• [To do]: Retype, word for word, every line from the one holding "Si 16.964 17.275 19.207" through the one holding "Ba 9.937 4.112 21.727" in the entries below, both included, and only those lines.

BEGIN Exercise material

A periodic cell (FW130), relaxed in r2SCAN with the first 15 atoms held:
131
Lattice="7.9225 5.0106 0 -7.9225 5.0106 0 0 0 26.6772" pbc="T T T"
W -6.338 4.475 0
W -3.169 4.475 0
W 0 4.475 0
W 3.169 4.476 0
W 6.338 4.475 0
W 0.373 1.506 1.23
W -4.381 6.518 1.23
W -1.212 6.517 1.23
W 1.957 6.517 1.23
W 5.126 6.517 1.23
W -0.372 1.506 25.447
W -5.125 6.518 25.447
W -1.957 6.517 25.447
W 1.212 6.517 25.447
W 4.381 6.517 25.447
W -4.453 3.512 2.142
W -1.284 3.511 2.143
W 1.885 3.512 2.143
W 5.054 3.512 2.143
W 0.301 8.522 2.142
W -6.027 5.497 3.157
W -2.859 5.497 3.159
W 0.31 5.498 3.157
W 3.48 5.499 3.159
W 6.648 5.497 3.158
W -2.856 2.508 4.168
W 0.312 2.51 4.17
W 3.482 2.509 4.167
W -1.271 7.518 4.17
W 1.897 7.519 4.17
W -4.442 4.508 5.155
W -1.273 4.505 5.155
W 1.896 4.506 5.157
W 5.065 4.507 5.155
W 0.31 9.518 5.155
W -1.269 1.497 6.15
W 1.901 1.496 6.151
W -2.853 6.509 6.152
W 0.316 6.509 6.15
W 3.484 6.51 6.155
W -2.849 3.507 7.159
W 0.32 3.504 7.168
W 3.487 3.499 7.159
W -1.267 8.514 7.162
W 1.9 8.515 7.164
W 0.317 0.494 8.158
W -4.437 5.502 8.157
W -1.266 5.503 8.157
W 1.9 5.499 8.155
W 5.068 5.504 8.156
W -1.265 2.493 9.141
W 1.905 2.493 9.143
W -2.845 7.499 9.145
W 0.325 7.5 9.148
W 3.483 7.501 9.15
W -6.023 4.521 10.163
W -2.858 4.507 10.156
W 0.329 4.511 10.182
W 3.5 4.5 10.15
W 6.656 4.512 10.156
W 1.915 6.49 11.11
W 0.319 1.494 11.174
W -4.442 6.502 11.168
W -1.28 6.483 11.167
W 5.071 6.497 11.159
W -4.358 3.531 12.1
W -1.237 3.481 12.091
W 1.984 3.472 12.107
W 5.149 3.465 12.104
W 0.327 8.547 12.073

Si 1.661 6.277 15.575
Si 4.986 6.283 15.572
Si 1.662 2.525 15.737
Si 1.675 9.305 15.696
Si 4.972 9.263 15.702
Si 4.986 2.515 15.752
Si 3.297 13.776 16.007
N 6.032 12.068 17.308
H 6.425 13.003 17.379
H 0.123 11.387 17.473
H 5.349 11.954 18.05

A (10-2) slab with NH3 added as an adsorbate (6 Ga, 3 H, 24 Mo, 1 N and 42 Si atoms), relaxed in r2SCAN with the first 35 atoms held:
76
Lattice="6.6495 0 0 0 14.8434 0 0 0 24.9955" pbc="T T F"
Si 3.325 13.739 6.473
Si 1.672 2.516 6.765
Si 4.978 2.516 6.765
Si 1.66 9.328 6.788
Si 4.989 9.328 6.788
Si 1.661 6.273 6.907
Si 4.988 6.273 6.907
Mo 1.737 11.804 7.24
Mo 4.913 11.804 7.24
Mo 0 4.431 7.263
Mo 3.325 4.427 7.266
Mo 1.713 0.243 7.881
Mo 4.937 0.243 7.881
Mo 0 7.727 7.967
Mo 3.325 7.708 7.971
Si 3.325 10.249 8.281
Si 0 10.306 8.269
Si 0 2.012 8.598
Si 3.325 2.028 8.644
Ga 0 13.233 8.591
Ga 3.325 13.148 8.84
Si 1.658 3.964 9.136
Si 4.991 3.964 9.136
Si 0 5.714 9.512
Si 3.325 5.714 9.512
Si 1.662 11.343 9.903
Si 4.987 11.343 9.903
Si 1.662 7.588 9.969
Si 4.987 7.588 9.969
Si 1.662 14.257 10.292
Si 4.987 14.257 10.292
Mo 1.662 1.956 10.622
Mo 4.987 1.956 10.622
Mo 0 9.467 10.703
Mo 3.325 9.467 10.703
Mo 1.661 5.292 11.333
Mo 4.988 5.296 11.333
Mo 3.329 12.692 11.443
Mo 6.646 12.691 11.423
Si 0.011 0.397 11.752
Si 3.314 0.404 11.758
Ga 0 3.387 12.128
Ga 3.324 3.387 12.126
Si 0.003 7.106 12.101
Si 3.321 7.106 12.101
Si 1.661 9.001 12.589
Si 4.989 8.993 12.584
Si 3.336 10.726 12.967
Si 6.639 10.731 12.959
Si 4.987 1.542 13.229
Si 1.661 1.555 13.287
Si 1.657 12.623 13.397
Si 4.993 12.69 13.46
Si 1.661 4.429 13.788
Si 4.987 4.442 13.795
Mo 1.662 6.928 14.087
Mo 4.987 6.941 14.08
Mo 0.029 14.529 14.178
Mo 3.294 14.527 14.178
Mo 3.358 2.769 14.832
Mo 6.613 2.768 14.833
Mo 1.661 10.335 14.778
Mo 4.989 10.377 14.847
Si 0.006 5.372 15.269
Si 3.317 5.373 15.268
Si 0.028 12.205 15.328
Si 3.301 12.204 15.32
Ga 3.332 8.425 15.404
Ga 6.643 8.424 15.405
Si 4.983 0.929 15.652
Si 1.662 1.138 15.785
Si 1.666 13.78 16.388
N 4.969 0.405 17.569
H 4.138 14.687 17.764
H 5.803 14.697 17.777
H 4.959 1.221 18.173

END Exercise material
BEGIN Exercise material

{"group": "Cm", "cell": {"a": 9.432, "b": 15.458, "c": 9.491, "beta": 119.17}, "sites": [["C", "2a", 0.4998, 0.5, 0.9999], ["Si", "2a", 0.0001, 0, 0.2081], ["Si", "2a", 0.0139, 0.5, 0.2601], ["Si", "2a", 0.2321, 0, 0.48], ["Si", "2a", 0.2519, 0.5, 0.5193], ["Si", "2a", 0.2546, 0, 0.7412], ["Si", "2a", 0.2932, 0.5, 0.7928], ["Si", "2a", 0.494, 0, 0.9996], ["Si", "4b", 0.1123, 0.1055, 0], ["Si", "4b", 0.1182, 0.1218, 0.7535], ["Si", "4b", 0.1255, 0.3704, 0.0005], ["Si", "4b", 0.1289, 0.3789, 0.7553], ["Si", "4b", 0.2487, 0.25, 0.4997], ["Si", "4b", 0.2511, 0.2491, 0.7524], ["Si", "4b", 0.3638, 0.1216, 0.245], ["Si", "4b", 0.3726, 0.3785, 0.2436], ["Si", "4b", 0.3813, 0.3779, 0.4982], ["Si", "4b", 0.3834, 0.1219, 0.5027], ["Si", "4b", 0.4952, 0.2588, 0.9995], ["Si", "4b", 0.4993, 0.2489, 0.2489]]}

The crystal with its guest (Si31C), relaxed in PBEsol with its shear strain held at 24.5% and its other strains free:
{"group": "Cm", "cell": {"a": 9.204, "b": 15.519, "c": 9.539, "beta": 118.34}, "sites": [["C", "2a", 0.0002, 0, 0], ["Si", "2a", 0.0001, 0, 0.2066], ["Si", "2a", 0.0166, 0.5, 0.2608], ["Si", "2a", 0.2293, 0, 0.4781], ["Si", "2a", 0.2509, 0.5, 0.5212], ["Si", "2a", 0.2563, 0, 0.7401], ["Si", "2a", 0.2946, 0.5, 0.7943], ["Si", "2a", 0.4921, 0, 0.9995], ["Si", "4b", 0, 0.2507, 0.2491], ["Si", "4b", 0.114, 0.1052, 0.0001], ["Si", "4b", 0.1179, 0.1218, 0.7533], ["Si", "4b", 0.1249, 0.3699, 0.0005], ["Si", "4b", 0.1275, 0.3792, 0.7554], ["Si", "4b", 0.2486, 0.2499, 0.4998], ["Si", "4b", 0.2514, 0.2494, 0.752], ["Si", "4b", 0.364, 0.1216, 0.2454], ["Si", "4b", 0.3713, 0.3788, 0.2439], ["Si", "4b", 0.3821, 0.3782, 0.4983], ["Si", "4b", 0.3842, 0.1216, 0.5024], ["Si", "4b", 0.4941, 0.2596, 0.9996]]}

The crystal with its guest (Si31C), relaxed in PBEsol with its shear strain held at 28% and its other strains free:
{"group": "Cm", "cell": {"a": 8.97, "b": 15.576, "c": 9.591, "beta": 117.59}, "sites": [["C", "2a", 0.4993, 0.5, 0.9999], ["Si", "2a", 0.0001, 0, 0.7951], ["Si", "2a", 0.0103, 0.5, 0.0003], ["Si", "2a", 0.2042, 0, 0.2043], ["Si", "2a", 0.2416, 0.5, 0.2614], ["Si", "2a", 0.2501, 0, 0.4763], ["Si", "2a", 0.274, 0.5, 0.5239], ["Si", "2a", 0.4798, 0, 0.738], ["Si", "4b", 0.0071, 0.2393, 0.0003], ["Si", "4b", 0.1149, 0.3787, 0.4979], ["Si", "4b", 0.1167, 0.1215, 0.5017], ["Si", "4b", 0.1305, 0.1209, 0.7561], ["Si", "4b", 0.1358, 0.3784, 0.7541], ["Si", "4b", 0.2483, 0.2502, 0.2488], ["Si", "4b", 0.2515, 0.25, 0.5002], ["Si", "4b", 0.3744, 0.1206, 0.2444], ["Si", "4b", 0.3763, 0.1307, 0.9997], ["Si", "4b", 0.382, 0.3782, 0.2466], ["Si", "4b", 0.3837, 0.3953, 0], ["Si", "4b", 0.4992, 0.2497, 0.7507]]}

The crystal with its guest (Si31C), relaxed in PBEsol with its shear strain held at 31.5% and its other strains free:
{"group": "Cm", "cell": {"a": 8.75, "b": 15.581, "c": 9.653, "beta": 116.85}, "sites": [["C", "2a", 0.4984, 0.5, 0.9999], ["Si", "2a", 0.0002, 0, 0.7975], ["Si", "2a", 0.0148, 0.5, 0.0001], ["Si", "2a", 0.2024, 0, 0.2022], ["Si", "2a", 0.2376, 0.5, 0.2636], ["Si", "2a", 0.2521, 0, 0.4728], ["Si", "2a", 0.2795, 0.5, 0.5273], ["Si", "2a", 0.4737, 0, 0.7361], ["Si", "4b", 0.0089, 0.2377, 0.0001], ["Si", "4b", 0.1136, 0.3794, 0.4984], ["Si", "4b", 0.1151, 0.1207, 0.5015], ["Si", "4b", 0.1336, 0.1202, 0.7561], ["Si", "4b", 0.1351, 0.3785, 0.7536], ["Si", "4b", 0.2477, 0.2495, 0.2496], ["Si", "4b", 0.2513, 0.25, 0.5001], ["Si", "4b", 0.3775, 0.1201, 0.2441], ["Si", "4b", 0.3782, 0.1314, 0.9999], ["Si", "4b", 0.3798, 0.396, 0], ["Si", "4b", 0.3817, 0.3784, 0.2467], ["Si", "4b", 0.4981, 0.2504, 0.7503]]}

END Exercise material
BEGIN Exercise material

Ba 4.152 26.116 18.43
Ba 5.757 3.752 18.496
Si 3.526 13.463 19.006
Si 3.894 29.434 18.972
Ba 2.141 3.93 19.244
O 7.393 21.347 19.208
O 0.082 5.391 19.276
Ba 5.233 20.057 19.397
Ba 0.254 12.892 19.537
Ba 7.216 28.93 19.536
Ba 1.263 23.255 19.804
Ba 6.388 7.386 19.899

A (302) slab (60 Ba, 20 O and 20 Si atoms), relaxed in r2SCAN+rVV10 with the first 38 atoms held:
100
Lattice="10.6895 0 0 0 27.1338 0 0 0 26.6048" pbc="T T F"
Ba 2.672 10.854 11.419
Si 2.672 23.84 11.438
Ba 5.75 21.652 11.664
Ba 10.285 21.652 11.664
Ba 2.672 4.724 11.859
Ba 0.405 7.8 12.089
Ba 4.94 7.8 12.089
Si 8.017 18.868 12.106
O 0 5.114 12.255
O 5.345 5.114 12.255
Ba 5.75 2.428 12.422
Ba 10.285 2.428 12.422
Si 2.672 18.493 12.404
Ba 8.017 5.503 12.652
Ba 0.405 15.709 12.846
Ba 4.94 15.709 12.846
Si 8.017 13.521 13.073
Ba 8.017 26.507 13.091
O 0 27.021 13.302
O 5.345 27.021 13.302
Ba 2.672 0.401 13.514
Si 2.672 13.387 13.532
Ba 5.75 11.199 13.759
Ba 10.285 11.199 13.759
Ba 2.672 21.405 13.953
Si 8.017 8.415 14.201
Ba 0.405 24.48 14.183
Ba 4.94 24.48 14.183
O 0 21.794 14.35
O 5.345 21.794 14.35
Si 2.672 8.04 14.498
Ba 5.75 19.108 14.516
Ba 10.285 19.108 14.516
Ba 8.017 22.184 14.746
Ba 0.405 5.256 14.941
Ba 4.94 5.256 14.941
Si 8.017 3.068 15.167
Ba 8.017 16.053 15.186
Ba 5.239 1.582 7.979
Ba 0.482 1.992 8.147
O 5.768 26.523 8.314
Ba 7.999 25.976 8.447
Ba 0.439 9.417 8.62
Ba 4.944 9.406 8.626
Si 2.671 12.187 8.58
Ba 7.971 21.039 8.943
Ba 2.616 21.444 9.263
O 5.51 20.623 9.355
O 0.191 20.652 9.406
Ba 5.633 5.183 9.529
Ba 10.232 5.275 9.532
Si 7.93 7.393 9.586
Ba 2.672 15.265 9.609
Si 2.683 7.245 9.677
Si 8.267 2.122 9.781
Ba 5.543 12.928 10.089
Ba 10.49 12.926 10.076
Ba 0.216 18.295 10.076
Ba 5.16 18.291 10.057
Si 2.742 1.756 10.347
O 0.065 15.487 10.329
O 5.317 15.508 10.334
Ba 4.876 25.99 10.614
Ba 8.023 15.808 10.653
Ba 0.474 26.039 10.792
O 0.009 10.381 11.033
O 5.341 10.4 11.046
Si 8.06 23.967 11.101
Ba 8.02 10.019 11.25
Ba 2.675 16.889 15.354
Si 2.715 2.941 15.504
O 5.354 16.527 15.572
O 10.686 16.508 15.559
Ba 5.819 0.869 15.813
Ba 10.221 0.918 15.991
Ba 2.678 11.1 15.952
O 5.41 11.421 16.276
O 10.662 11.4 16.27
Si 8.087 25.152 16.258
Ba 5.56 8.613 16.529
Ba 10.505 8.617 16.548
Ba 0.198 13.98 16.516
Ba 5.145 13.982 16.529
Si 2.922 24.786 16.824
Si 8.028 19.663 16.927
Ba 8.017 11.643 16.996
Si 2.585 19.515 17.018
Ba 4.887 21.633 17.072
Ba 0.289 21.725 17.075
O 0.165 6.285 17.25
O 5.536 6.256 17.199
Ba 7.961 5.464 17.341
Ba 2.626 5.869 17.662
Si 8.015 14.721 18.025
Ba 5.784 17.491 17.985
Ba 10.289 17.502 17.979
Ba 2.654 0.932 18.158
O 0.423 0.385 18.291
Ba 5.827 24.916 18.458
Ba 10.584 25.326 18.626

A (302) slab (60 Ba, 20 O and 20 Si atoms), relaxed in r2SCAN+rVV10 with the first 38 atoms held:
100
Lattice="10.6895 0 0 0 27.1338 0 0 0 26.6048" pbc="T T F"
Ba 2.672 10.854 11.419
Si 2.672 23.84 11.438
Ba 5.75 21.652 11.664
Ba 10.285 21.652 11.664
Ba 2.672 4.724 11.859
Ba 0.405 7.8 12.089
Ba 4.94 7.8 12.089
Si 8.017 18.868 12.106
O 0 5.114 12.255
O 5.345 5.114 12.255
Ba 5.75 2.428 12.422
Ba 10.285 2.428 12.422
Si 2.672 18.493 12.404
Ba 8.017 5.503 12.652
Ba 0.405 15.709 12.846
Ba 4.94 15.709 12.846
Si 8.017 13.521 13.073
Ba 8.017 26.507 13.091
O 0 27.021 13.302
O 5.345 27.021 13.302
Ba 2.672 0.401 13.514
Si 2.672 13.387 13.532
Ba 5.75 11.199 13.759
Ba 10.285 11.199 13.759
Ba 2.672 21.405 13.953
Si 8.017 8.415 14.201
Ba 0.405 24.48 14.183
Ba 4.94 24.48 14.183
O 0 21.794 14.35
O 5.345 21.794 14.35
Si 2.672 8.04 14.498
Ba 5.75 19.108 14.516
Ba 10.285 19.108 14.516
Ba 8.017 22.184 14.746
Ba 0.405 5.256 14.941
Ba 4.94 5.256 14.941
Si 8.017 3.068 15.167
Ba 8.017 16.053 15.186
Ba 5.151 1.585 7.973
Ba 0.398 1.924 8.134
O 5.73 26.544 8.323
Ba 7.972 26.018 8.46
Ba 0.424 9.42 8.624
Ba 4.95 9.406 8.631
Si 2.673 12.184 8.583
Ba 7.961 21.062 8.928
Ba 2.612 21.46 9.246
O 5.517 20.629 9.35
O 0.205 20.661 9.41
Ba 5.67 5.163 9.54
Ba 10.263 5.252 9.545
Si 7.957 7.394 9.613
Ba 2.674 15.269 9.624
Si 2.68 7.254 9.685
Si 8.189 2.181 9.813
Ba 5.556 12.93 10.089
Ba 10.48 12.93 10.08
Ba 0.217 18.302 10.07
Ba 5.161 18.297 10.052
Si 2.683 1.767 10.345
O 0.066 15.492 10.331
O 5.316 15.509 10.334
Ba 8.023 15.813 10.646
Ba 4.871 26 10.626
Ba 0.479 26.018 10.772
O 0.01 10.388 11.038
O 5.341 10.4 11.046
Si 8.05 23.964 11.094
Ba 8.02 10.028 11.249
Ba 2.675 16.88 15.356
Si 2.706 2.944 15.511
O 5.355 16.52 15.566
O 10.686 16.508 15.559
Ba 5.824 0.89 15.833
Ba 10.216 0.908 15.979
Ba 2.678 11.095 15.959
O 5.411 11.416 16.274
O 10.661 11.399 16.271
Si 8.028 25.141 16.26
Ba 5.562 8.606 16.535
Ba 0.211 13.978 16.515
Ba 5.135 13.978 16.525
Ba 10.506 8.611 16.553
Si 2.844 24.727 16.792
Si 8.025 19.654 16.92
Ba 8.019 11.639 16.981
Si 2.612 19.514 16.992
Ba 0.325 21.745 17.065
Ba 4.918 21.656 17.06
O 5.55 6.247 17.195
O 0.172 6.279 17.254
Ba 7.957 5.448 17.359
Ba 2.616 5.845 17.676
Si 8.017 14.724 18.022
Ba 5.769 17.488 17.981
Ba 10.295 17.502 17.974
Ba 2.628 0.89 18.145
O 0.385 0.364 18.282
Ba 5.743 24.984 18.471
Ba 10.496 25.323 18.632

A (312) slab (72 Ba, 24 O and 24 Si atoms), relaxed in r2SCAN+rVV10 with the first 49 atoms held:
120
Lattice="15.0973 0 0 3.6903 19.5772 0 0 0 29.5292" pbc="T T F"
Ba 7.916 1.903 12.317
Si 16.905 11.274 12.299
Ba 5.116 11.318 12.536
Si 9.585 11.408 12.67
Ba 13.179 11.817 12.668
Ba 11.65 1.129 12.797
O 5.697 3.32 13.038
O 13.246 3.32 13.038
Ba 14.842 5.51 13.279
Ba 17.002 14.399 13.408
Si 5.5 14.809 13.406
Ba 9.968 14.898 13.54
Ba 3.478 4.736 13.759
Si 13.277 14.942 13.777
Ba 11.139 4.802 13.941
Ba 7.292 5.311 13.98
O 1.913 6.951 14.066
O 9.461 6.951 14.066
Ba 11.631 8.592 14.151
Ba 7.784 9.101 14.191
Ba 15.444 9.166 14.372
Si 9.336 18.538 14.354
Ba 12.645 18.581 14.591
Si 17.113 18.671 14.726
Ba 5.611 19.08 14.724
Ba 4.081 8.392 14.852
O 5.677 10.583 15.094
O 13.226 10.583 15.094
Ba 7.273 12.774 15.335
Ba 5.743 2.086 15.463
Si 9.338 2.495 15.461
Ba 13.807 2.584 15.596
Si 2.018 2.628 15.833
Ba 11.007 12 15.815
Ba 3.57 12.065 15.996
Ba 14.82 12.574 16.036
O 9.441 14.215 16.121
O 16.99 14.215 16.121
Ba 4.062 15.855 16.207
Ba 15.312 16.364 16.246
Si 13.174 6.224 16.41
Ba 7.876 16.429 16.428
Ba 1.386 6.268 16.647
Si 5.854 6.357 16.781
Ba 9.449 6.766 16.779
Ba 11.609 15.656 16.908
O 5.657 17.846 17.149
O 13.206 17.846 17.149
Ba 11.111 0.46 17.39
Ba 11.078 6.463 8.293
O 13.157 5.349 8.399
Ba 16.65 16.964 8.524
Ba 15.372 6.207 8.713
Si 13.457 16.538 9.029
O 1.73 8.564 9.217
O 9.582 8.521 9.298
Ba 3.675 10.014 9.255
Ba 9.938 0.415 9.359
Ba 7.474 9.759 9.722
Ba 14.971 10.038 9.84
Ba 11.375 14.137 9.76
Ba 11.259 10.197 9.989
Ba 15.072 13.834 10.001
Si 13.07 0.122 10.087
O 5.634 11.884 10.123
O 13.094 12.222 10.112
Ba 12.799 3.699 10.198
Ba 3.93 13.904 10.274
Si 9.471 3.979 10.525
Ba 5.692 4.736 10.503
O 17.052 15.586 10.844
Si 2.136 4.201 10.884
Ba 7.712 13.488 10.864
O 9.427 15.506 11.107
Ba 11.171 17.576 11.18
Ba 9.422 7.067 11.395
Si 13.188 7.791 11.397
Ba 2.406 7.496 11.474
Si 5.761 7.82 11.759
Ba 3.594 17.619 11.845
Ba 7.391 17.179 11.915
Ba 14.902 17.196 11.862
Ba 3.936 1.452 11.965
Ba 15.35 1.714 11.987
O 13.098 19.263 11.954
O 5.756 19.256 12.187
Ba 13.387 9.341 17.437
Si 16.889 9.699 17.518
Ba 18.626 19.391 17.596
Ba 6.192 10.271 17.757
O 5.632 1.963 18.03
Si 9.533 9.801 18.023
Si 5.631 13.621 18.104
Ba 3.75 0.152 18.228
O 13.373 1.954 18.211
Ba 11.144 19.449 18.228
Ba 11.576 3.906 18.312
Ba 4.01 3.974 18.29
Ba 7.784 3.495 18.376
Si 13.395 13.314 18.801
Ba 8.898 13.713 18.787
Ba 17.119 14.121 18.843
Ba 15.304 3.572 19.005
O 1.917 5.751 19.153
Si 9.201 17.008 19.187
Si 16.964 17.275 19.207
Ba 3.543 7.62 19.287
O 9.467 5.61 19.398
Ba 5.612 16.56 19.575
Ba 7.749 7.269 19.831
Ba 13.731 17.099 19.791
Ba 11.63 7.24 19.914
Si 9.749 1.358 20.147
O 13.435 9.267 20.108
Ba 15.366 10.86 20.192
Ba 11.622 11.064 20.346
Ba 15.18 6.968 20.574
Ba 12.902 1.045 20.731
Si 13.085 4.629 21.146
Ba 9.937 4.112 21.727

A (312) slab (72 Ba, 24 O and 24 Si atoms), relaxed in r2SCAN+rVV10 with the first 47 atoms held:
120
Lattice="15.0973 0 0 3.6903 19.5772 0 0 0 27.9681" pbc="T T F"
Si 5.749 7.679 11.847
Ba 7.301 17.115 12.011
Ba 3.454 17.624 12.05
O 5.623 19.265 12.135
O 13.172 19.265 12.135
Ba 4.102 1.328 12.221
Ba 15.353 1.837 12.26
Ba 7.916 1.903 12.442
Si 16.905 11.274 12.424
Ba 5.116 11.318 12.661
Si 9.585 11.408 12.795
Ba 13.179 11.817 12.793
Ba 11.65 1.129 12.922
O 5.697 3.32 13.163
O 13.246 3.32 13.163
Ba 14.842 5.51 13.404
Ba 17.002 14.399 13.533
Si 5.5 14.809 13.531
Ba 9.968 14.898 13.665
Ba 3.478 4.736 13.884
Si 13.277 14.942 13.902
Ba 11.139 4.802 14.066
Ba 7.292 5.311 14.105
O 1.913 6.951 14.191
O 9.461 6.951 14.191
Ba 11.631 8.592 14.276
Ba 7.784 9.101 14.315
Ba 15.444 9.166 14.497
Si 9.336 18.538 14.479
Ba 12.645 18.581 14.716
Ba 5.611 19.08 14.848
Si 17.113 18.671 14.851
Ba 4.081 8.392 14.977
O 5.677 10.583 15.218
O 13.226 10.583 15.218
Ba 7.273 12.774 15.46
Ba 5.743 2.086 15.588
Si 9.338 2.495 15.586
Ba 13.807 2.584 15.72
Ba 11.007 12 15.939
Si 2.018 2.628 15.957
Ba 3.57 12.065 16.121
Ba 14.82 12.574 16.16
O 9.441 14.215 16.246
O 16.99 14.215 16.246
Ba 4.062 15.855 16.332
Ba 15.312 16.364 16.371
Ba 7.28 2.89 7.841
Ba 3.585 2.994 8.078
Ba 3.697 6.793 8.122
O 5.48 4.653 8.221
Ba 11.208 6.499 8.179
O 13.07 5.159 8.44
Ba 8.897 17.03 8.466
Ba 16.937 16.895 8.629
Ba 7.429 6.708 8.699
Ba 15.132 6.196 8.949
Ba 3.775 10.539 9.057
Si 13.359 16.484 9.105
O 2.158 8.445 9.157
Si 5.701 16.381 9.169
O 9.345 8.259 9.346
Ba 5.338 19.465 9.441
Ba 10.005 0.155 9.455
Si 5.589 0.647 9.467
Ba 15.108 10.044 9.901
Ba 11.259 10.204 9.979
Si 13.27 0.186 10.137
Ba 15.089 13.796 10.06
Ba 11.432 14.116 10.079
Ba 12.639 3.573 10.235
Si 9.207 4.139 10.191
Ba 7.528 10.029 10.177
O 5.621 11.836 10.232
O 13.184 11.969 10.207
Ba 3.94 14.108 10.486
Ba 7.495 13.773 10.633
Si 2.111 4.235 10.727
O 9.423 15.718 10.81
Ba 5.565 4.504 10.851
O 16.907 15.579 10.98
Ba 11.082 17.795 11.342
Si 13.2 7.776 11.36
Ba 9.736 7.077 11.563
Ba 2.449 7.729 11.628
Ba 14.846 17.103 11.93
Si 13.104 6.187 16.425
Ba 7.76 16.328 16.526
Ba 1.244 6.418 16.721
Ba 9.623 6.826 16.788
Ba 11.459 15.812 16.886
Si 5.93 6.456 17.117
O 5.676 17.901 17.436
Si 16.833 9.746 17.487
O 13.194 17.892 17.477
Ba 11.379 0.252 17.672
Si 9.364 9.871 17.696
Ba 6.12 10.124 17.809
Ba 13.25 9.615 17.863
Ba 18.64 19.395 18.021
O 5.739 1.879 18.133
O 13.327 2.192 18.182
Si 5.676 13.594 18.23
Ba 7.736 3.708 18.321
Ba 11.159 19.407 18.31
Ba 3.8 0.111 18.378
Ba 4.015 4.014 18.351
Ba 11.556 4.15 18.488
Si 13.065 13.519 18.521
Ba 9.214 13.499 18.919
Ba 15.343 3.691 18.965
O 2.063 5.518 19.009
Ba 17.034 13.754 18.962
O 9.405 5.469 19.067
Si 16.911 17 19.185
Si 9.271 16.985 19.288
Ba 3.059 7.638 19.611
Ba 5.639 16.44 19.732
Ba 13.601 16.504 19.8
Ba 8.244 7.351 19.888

END Exercise material

• [Task solution]:
Si 16.964 17.275 19.207
Ba 3.543 7.62 19.287
O 9.467 5.61 19.398
Ba 5.612 16.56 19.575
Ba 7.749 7.269 19.831
Ba 13.731 17.099 19.791
Ba 11.63 7.24 19.914
Si 9.749 1.358 20.147
O 13.435 9.267 20.108
Ba 15.366 10.86 20.192
Ba 11.622 11.064 20.346
Ba 15.18 6.968 20.574
Ba 12.902 1.045 20.731
Si 13.085 4.629 21.146
Ba 9.937 4.112 21.727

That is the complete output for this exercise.